- [Exercise]:
Where a line of the material contains the string "Pmmm", copy that line.

- [Data in this exercise]:
Start of Block
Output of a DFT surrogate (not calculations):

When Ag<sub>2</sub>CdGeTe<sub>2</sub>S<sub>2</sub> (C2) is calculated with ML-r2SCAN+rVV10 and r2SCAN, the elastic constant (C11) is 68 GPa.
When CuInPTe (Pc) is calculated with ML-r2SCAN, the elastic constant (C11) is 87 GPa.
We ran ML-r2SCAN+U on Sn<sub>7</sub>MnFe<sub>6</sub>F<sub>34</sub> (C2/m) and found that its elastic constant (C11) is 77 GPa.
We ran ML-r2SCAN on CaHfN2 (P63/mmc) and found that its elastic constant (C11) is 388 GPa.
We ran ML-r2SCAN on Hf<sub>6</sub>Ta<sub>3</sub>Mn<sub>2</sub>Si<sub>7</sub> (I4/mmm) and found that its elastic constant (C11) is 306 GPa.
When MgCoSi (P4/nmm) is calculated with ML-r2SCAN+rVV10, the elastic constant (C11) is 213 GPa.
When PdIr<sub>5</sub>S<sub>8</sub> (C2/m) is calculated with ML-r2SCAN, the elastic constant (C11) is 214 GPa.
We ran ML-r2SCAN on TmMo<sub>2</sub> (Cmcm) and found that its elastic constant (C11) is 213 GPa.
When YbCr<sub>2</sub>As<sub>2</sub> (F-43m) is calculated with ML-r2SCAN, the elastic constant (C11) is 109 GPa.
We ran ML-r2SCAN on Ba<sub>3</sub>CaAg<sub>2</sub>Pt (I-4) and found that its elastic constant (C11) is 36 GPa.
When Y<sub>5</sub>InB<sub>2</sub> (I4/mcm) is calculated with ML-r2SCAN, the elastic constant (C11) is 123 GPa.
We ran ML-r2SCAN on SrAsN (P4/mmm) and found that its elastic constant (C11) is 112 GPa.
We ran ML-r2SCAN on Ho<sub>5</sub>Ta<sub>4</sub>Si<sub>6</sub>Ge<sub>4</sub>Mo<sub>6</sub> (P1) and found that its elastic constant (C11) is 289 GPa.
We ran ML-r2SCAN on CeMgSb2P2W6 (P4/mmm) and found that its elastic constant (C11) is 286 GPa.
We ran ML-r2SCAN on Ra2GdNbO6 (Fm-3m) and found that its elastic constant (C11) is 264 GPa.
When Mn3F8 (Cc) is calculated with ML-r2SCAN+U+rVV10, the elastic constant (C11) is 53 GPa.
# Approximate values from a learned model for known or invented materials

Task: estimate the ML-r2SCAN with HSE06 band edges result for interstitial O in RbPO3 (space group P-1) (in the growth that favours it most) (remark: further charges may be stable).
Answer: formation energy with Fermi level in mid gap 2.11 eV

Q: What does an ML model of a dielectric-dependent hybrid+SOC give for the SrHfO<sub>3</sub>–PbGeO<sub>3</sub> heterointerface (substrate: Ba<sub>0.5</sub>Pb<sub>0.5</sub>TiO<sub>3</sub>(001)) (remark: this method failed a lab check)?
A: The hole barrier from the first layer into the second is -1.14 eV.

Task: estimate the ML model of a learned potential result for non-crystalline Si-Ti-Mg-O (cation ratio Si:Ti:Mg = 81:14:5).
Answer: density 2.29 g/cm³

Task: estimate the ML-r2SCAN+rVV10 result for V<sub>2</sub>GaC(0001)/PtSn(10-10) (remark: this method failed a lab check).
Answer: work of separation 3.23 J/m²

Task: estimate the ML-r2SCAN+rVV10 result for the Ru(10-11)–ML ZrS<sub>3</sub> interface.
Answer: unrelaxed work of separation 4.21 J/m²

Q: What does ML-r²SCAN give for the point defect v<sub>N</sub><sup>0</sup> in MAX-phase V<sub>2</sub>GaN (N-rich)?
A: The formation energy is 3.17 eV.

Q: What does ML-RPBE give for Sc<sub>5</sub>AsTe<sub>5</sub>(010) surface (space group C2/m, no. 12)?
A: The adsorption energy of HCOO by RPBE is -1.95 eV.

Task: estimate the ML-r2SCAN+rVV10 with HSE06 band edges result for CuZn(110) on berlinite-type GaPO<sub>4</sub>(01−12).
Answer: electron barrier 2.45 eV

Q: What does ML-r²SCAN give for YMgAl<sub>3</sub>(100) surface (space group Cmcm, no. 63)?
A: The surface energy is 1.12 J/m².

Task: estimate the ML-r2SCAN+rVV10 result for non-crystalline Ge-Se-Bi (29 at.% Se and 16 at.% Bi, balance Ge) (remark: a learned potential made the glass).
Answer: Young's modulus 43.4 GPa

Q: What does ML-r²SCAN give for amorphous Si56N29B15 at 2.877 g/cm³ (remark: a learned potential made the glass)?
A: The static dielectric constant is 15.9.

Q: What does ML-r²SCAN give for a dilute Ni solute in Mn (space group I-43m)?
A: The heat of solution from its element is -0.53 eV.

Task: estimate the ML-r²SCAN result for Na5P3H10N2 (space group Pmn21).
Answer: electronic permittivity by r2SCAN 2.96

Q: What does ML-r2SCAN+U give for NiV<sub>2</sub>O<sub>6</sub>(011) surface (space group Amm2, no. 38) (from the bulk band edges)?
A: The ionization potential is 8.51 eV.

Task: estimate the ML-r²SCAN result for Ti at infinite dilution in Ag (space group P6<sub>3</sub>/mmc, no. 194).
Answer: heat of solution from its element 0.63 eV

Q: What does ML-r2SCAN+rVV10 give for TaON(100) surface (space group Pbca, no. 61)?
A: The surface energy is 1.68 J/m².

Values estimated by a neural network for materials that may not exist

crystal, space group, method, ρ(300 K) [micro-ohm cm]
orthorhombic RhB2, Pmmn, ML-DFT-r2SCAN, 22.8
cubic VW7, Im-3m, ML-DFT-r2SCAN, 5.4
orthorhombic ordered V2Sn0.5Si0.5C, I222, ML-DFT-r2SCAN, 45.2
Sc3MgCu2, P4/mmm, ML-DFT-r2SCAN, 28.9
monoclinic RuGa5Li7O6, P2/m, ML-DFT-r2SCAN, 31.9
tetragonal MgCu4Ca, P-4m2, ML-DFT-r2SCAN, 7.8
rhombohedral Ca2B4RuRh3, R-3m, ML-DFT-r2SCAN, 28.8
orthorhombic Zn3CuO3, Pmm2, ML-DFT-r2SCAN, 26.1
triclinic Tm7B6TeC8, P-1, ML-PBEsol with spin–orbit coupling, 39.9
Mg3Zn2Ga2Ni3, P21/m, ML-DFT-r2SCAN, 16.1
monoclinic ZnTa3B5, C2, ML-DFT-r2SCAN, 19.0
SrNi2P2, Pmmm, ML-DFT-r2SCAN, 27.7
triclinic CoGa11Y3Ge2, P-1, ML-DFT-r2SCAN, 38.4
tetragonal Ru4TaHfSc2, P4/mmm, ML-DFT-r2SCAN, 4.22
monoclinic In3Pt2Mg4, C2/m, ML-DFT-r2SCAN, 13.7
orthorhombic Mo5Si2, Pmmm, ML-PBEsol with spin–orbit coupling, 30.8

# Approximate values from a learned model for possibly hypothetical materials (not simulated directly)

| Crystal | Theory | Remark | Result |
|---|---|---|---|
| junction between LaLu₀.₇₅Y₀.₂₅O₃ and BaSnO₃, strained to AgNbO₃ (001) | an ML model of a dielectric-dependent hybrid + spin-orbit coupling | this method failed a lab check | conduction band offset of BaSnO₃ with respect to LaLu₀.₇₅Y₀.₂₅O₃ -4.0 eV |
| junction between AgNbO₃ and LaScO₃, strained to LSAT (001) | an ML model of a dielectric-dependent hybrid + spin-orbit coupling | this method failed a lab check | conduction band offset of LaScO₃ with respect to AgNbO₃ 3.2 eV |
End of Block
- [Answer area]:
SrNi2P2, Pmmm, ML-DFT-r2SCAN, 27.7
orthorhombic Mo5Si2, Pmmm, ML-PBEsol with spin–orbit coupling, 30.8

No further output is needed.